◆ **What is needed**
Scan the material and copy every line in which "below" appears.

◆ **Dataset excerpt**
Formula, Space group, System, Theory, Remark, Result
NASICON-type AgZr2P3O12, -, "O monovacancy (VO), crystallographic site 36f, atomic coordinates (0.02, 0.2, 0.2)", HSE, further charges may be stable, transition level above valence band (+2/0) 2.49 eV; transition level below conduction band (+2/0) 3.32 eV; transition level above valence band (0/-1) 4.72 eV; transition level below conduction band (0/-1) 1.10 eV
SnMg6O8, No. 225, "O monovacancy (VO), 24e (0.24, 0, 0)", HSE, "further charges may be stable; The perfect crystal gains by a distortion that a defect or a carrier set off in another calculation, so it is probably unstable at 0 K, and these numbers are for the undistorted form", transition level above valence band (+2/+1) 2.24 eV; transition level below conduction band (+2/+1) 3.34 eV; transition level above valence band (+1/0) 2.79 eV; transition level below conduction band (+1/0) 2.78 eV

◆ **Answer to the exercise**
NASICON-type AgZr2P3O12, -, "O monovacancy (VO), crystallographic site 36f, atomic coordinates (0.02, 0.2, 0.2)", HSE, further charges may be stable, transition level above valence band (+2/0) 2.49 eV; transition level below conduction band (+2/0) 3.32 eV; transition level above valence band (0/-1) 4.72 eV; transition level below conduction band (0/-1) 1.10 eV
SnMg6O8, No. 225, "O monovacancy (VO), 24e (0.24, 0, 0)", HSE, "further charges may be stable; The perfect crystal gains by a distortion that a defect or a carrier set off in another calculation, so it is probably unstable at 0 K, and these numbers are for the undistorted form", transition level above valence band (+2/+1) 2.24 eV; transition level below conduction band (+2/+1) 3.34 eV; transition level above valence band (+1/0) 2.79 eV; transition level below conduction band (+1/0) 2.78 eV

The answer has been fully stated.